> **Problem details**
Reproduce the opening lines of the records exactly, please, stopping after the line that contains "cubic Ti3Pd in".
[Data listing Boundary: Start]
Simulation summary

monoclinic NiAuF6 in C2/c by r2SCAN+U shifted to the HSE06 gap => calculated onset above band gap 0.29 eV, onset of direct absorption at 10 per μm 2.50 eV, direct absorption at 589 nm 0.00 per μm, efficiency of an ideal solar cell 0.5 μm thick by direct absorption 11.7 %
tetragonal SrRu4Ge6 in I-42m by r²SCAN => volume 17.9 Å³ per atom
cubic Ti3Pd in Pm-3n by r²SCAN => log moment slope with log volume 1.81, hydrostatic bulk modulus 142 GPa
LaMgIr2Ga2 in P-3m1 by r²SCAN => interband ε2 (0.5 eV) 52, interband ε2 (0.75 eV) 44, interband ε2 (1 eV) 36, interband ε2 (1.25 eV) 22, interband ε2 (1.5 eV) 20, interband ε2 (2 eV) 20
Sr4Ga3Al in Pmm2 by r²SCAN => elastic constant (C44) 21.1 GPa, elastic constant (C55) 14.1 GPa, elastic constant (C66) 26.6 GPa
hexagonal Sc6Sn2P in P-62m by r²SCAN => density 4.55 g/cm³
monoclinic ordered W0.25Mo0.75 in Cm by r²SCAN => bulk modulus 284 GPa
tetragonal Sr2Pt4Zn3In in P-4m2 by r²SCAN => reflectance (450 nm) 53 %, reflectance (550 nm) 63 %, reflectance (633 nm) 65 %, reflectance (650 nm) 65 %
monoclinic KNp(AsO4)2 in C2/m by r²SCAN => sizes of spin moments (with spin-orbit coupling, Np) 1.67 μB, net spin moment (with spin-orbit coupling) 1.87 μB per formula unit
monoclinic NiIr3Sb8 in P2/m by r²SCAN => mean interband ε2 from 800 to 2500 nm 17
LaHfPd6 in P4/mmm by r²SCAN => absorption of a small sphere in water (400 to 700 nm) 8.2 μm²/μm³, absorption of a small sphere in water (700 to 1350 nm) 2.3 μm²/μm³
monoclinic BaSr4Ca8 in C2/m by r²SCAN => electrons per atom (filled shells, Ba 5p) 6.0, band centre from the Fermi level (filled shells, Ba 5p) -14.46 eV
monoclinic Cu2ZnGeTe2S2 in C2 by r2SCAN shifted to the HSE06 gap => calculated onset above band gap 0.04 eV, onset of direct absorption at 10 per μm 1.76 eV, direct absorption at 589 nm 19 per μm, efficiency of an ideal solar cell 0.5 μm thick by direct absorption 30.3 %
Sc6CO5 in C2/m by r²SCAN => plasma frequency 5.08 eV, rms Fermi velocity 6.06 ×10⁵ m/s, resistivity times mean free path 12.0 ×10⁻¹⁶ Ω m², lowest plasma frequency 4.92 eV, highest plasma frequency 5.22 eV, resistivity times mean free path along best axis 11.6 ×10⁻¹⁶ Ω m²
La5Se5S in C2/m by r2SCAN+rVV10 => interband ε2 (0.5 eV) 9.0, interband ε2 (0.75 eV) 11, interband ε2 (1 eV) 8.8, interband ε2 (1.25 eV) 3.2, interband ε2 (1.5 eV) 1.6, interband ε2 (2 eV) 1.3
tetragonal Sr5Si2As in I4/mcm by r²SCAN => shear modulus 26.3 GPa, Young's modulus 63.6 GPa, Poisson ratio 0.21, density 3.74 g/cm³, hydrostatic bulk modulus 35.6 GPa, universal anisotropy index 0.22
trigonal Ac3Al2RhO9 in P-3m1 by r2SCAN shifted to the HSE06 gap => onset of direct absorption at 1 per μm 3.83 eV, calculated onset above band gap 0.16 eV, onset of direct absorption at 10 per μm 5.71 eV, direct absorption at 589 nm 0.00 per μm, efficiency of an ideal solar cell 0.5 μm thick by direct absorption 0.3 %
monoclinic K2SrCeSe4 in P2/m by r2SCAN+rVV10 => electron density of states mass 29 m_e, effective density of conduction states at 300 K 4e+21 per cm³, distance to the next conduction band 0.00 eV, hole mass 1.3 m_e, hole density of states mass 1.6 m_e, effective density of valence states at 300 K 5e+19 per cm³
triclinic C17H13AgClN3O4S in P-1 by r2SCAN+rVV10 => mean Bader basin volume (Ag) 21.1 Å³, mean Bader basin volume (C) 9.9 Å³, mean Bader basin volume (O) 17.1 Å³, mean Bader basin volume (N) 14.2 Å³, mean Bader basin volume (H) 5.1 Å³, mean Bader basin volume (S) 5.5 Å³
rhombohedral K3Cr(OH)6 in R-3c by r2SCAN+U shifted to the HSE06 gap => refractive index at 589 nm (across c) 1.60, refractive index at 589 nm (along c) 1.65
orthorhombic Sc3Ag4Sn4 in Immm by r²SCAN => interband ε2 (0.5 eV) 34, interband ε2 (0.75 eV) 23, interband ε2 (1 eV) 21, interband ε2 (1.25 eV) 20, interband ε2 (1.5 eV) 24, interband ε2 (2 eV) 23
rhombohedral Ba2Sr2Mg3 in R-3m by r²SCAN => wavelength (dip in reflectance) 420 nm, reflectance (dip in reflectance) 45 %
tetragonal Y2Ir4Ga3Al in P-4m2 by r²SCAN => interband ε2 (3 eV) 15, interband ε2 (5 eV) 6.6
monoclinic Ba2ScUS6 in P21/c by r2SCAN+rVV10 => energy of formation -2.19 eV per atom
[Data listing Boundary: End]
> **Finished task**
Simulation summary

monoclinic NiAuF6 in C2/c by r2SCAN+U shifted to the HSE06 gap => calculated onset above band gap 0.29 eV, onset of direct absorption at 10 per μm 2.50 eV, direct absorption at 589 nm 0.00 per μm, efficiency of an ideal solar cell 0.5 μm thick by direct absorption 11.7 %
tetragonal SrRu4Ge6 in I-42m by r²SCAN => volume 17.9 Å³ per atom
cubic Ti3Pd in Pm-3n by r²SCAN => log moment slope with log volume 1.81, hydrostatic bulk modulus 142 GPa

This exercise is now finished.